** Activity **
The full listing below must be printed exactly, word for word.

►

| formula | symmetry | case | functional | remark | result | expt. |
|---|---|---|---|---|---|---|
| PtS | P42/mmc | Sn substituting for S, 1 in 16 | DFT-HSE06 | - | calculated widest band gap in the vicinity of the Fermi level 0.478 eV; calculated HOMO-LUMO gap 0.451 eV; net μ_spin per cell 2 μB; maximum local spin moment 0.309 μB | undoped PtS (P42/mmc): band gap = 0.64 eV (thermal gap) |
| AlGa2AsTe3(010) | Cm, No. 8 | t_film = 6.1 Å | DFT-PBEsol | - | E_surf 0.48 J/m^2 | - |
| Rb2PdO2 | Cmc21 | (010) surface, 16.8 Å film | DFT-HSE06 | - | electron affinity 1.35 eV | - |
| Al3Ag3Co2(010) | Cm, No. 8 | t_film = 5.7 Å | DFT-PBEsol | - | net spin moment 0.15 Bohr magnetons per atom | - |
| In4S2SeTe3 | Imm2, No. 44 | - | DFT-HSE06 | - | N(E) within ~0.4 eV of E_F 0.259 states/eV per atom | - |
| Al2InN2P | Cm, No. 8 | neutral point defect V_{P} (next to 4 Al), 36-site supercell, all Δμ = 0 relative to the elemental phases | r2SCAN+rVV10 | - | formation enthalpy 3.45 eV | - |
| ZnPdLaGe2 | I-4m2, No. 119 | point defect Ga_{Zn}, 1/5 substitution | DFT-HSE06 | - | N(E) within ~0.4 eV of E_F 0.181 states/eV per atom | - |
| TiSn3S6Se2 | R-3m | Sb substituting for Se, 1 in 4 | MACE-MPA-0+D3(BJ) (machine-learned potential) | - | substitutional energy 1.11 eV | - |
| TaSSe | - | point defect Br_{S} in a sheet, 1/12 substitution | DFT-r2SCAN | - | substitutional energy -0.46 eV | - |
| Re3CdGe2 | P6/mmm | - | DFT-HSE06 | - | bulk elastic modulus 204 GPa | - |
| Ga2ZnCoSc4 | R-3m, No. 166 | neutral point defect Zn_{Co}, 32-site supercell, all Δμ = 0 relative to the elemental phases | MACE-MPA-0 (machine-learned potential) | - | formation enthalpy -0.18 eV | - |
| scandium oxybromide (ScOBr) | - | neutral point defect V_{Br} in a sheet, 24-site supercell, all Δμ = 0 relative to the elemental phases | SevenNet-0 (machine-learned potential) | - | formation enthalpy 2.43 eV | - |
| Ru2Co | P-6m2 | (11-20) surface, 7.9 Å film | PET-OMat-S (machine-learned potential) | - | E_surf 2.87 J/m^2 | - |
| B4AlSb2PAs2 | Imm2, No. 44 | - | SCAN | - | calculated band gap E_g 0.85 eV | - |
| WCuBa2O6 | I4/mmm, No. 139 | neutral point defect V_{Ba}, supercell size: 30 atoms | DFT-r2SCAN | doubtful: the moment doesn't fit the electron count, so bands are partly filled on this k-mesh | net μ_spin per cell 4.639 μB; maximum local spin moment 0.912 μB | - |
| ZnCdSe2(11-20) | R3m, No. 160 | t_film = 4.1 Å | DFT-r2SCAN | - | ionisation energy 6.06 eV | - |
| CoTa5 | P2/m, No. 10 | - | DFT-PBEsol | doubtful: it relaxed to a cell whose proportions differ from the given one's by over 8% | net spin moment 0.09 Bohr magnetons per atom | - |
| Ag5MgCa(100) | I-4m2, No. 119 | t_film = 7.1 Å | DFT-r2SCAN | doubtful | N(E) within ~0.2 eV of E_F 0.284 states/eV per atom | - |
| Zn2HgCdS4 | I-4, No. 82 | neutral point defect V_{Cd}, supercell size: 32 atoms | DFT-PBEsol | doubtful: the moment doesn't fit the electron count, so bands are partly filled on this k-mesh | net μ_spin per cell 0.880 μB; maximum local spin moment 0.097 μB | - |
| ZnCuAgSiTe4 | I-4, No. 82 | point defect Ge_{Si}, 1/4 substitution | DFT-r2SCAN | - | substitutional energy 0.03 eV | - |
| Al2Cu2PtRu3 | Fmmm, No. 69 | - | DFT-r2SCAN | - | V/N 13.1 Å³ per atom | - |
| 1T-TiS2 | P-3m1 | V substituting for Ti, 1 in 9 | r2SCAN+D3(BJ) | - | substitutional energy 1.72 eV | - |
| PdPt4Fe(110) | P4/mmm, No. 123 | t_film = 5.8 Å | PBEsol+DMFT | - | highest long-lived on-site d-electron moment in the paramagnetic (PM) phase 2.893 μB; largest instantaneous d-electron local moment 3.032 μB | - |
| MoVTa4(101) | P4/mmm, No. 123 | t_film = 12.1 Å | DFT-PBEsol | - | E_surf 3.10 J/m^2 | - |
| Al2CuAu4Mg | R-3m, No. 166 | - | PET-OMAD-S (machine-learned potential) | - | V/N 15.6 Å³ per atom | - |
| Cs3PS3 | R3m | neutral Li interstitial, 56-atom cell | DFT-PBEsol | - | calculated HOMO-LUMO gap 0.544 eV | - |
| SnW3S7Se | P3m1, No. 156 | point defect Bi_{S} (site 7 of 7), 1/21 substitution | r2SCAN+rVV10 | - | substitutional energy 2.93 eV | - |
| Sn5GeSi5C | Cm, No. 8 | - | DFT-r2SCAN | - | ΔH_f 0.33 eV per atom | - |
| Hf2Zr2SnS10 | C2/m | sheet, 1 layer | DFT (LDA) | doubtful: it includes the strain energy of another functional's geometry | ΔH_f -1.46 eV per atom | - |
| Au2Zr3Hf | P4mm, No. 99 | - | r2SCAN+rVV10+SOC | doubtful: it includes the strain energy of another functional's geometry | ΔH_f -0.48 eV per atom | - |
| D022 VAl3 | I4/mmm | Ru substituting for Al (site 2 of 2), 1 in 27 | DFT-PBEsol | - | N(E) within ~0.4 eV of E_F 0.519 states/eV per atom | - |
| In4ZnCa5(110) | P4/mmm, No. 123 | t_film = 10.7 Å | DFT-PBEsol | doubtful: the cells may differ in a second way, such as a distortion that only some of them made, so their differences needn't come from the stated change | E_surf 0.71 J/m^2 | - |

◄

** Task answer **
| formula | symmetry | case | functional | remark | result | expt. |
|---|---|---|---|---|---|---|
| PtS | P42/mmc | Sn substituting for S, 1 in 16 | DFT-HSE06 | - | calculated widest band gap in the vicinity of the Fermi level 0.478 eV; calculated HOMO-LUMO gap 0.451 eV; net μ_spin per cell 2 μB; maximum local spin moment 0.309 μB | undoped PtS (P42/mmc): band gap = 0.64 eV (thermal gap) |
| AlGa2AsTe3(010) | Cm, No. 8 | t_film = 6.1 Å | DFT-PBEsol | - | E_surf 0.48 J/m^2 | - |
| Rb2PdO2 | Cmc21 | (010) surface, 16.8 Å film | DFT-HSE06 | - | electron affinity 1.35 eV | - |
| Al3Ag3Co2(010) | Cm, No. 8 | t_film = 5.7 Å | DFT-PBEsol | - | net spin moment 0.15 Bohr magnetons per atom | - |
| In4S2SeTe3 | Imm2, No. 44 | - | DFT-HSE06 | - | N(E) within ~0.4 eV of E_F 0.259 states/eV per atom | - |
| Al2InN2P | Cm, No. 8 | neutral point defect V_{P} (next to 4 Al), 36-site supercell, all Δμ = 0 relative to the elemental phases | r2SCAN+rVV10 | - | formation enthalpy 3.45 eV | - |
| ZnPdLaGe2 | I-4m2, No. 119 | point defect Ga_{Zn}, 1/5 substitution | DFT-HSE06 | - | N(E) within ~0.4 eV of E_F 0.181 states/eV per atom | - |
| TiSn3S6Se2 | R-3m | Sb substituting for Se, 1 in 4 | MACE-MPA-0+D3(BJ) (machine-learned potential) | - | substitutional energy 1.11 eV | - |
| TaSSe | - | point defect Br_{S} in a sheet, 1/12 substitution | DFT-r2SCAN | - | substitutional energy -0.46 eV | - |
| Re3CdGe2 | P6/mmm | - | DFT-HSE06 | - | bulk elastic modulus 204 GPa | - |
| Ga2ZnCoSc4 | R-3m, No. 166 | neutral point defect Zn_{Co}, 32-site supercell, all Δμ = 0 relative to the elemental phases | MACE-MPA-0 (machine-learned potential) | - | formation enthalpy -0.18 eV | - |
| scandium oxybromide (ScOBr) | - | neutral point defect V_{Br} in a sheet, 24-site supercell, all Δμ = 0 relative to the elemental phases | SevenNet-0 (machine-learned potential) | - | formation enthalpy 2.43 eV | - |
| Ru2Co | P-6m2 | (11-20) surface, 7.9 Å film | PET-OMat-S (machine-learned potential) | - | E_surf 2.87 J/m^2 | - |
| B4AlSb2PAs2 | Imm2, No. 44 | - | SCAN | - | calculated band gap E_g 0.85 eV | - |
| WCuBa2O6 | I4/mmm, No. 139 | neutral point defect V_{Ba}, supercell size: 30 atoms | DFT-r2SCAN | doubtful: the moment doesn't fit the electron count, so bands are partly filled on this k-mesh | net μ_spin per cell 4.639 μB; maximum local spin moment 0.912 μB | - |
| ZnCdSe2(11-20) | R3m, No. 160 | t_film = 4.1 Å | DFT-r2SCAN | - | ionisation energy 6.06 eV | - |
| CoTa5 | P2/m, No. 10 | - | DFT-PBEsol | doubtful: it relaxed to a cell whose proportions differ from the given one's by over 8% | net spin moment 0.09 Bohr magnetons per atom | - |
| Ag5MgCa(100) | I-4m2, No. 119 | t_film = 7.1 Å | DFT-r2SCAN | doubtful | N(E) within ~0.2 eV of E_F 0.284 states/eV per atom | - |
| Zn2HgCdS4 | I-4, No. 82 | neutral point defect V_{Cd}, supercell size: 32 atoms | DFT-PBEsol | doubtful: the moment doesn't fit the electron count, so bands are partly filled on this k-mesh | net μ_spin per cell 0.880 μB; maximum local spin moment 0.097 μB | - |
| ZnCuAgSiTe4 | I-4, No. 82 | point defect Ge_{Si}, 1/4 substitution | DFT-r2SCAN | - | substitutional energy 0.03 eV | - |
| Al2Cu2PtRu3 | Fmmm, No. 69 | - | DFT-r2SCAN | - | V/N 13.1 Å³ per atom | - |
| 1T-TiS2 | P-3m1 | V substituting for Ti, 1 in 9 | r2SCAN+D3(BJ) | - | substitutional energy 1.72 eV | - |
| PdPt4Fe(110) | P4/mmm, No. 123 | t_film = 5.8 Å | PBEsol+DMFT | - | highest long-lived on-site d-electron moment in the paramagnetic (PM) phase 2.893 μB; largest instantaneous d-electron local moment 3.032 μB | - |
| MoVTa4(101) | P4/mmm, No. 123 | t_film = 12.1 Å | DFT-PBEsol | - | E_surf 3.10 J/m^2 | - |
| Al2CuAu4Mg | R-3m, No. 166 | - | PET-OMAD-S (machine-learned potential) | - | V/N 15.6 Å³ per atom | - |
| Cs3PS3 | R3m | neutral Li interstitial, 56-atom cell | DFT-PBEsol | - | calculated HOMO-LUMO gap 0.544 eV | - |
| SnW3S7Se | P3m1, No. 156 | point defect Bi_{S} (site 7 of 7), 1/21 substitution | r2SCAN+rVV10 | - | substitutional energy 2.93 eV | - |
| Sn5GeSi5C | Cm, No. 8 | - | DFT-r2SCAN | - | ΔH_f 0.33 eV per atom | - |
| Hf2Zr2SnS10 | C2/m | sheet, 1 layer | DFT (LDA) | doubtful: it includes the strain energy of another functional's geometry | ΔH_f -1.46 eV per atom | - |
| Au2Zr3Hf | P4mm, No. 99 | - | r2SCAN+rVV10+SOC | doubtful: it includes the strain energy of another functional's geometry | ΔH_f -0.48 eV per atom | - |
| D022 VAl3 | I4/mmm | Ru substituting for Al (site 2 of 2), 1 in 27 | DFT-PBEsol | - | N(E) within ~0.4 eV of E_F 0.519 states/eV per atom | - |
| In4ZnCa5(110) | P4/mmm, No. 123 | t_film = 10.7 Å | DFT-PBEsol | doubtful: the cells may differ in a second way, such as a distortion that only some of them made, so their differences needn't come from the stated change | E_surf 0.71 J/m^2 | - |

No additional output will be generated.